## Activity:
Report each line of the entries that includes "monoclinic" by copying it.

(Stored data)
►

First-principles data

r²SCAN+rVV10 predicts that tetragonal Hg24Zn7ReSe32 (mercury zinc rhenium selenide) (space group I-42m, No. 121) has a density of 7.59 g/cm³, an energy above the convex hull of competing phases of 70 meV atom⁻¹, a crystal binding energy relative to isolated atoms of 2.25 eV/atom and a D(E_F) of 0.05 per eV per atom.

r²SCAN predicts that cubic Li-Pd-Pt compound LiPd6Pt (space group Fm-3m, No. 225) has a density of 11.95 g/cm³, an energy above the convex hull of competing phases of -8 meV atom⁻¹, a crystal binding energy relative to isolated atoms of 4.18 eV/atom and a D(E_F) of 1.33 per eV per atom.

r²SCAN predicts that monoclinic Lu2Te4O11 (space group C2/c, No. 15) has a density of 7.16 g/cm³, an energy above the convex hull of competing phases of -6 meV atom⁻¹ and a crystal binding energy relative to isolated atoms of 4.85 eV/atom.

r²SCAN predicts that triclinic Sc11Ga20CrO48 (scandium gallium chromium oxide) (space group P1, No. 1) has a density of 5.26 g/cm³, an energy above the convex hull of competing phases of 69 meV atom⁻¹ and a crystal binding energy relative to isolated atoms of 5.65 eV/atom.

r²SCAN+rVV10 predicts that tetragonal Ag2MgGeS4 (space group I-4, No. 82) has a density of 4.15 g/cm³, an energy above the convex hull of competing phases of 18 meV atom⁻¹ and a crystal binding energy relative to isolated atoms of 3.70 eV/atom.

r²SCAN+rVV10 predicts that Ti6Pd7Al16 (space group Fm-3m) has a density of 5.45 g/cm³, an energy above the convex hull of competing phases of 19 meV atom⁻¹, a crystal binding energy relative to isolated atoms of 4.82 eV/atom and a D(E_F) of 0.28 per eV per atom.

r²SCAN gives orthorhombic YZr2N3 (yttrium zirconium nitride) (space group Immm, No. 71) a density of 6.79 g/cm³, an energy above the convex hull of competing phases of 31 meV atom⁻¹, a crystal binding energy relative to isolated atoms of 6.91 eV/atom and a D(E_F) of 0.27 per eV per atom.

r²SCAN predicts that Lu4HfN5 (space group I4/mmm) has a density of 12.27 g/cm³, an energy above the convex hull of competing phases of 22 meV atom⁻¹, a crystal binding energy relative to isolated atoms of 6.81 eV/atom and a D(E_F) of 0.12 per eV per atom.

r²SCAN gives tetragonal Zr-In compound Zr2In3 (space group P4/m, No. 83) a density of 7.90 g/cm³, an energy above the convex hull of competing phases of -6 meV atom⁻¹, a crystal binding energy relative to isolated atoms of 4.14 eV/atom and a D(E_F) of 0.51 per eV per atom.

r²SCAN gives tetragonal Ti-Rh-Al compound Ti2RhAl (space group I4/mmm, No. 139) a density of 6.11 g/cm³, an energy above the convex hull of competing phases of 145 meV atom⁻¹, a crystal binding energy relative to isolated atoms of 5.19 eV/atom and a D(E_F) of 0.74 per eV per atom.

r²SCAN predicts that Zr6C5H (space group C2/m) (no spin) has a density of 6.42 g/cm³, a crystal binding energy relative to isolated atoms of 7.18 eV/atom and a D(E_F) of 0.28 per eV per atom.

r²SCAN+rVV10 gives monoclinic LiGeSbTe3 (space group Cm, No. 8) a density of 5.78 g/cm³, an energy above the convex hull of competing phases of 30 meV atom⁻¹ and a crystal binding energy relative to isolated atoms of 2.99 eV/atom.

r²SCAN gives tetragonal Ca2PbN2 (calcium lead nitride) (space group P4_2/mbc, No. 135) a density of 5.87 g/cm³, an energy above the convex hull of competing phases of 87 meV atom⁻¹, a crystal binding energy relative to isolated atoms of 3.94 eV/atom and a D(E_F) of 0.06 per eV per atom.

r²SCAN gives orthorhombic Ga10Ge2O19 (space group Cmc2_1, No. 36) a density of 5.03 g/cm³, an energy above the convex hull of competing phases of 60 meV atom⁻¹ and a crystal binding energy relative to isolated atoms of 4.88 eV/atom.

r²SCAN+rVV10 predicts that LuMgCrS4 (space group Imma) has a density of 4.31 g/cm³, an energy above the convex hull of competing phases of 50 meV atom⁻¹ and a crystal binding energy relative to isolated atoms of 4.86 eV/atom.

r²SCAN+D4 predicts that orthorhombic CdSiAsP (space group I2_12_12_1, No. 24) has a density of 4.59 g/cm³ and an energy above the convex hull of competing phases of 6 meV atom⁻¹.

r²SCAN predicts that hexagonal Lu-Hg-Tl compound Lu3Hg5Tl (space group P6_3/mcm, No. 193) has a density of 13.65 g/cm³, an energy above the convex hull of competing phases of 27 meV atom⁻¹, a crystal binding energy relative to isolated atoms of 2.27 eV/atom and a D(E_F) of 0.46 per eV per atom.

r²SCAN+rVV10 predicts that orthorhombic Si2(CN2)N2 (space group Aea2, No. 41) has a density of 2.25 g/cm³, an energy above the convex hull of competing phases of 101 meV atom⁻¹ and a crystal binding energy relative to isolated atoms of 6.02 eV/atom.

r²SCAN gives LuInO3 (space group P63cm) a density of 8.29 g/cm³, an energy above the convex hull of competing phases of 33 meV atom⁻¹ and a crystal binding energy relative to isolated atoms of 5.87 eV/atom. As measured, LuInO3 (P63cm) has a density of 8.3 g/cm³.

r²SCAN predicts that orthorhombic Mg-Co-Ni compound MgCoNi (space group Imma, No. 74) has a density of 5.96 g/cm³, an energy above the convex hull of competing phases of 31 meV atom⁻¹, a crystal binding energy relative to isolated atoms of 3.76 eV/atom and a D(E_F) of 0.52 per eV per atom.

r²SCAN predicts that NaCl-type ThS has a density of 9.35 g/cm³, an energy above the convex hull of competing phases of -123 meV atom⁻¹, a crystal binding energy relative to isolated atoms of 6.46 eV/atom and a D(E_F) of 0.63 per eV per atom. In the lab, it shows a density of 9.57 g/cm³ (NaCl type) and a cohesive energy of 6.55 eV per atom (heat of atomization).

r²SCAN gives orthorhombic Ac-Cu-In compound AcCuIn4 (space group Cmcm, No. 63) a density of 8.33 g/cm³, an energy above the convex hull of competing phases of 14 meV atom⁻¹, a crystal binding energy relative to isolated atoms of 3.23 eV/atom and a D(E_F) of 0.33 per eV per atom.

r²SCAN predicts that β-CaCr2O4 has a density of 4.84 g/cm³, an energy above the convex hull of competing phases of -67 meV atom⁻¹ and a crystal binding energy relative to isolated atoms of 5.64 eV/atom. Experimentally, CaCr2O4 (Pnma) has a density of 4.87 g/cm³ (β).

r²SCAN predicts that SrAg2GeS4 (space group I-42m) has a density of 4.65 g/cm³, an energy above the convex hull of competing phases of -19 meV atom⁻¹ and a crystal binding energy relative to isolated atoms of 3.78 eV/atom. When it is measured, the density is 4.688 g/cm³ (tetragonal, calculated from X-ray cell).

◄

## Written response:
r²SCAN predicts that monoclinic Lu2Te4O11 (space group C2/c, No. 15) has a density of 7.16 g/cm³, an energy above the convex hull of competing phases of -6 meV atom⁻¹ and a crystal binding energy relative to isolated atoms of 4.85 eV/atom.
r²SCAN+rVV10 gives monoclinic LiGeSbTe3 (space group Cm, No. 8) a density of 5.78 g/cm³, an energy above the convex hull of competing phases of 30 meV atom⁻¹ and a crystal binding energy relative to isolated atoms of 2.99 eV/atom.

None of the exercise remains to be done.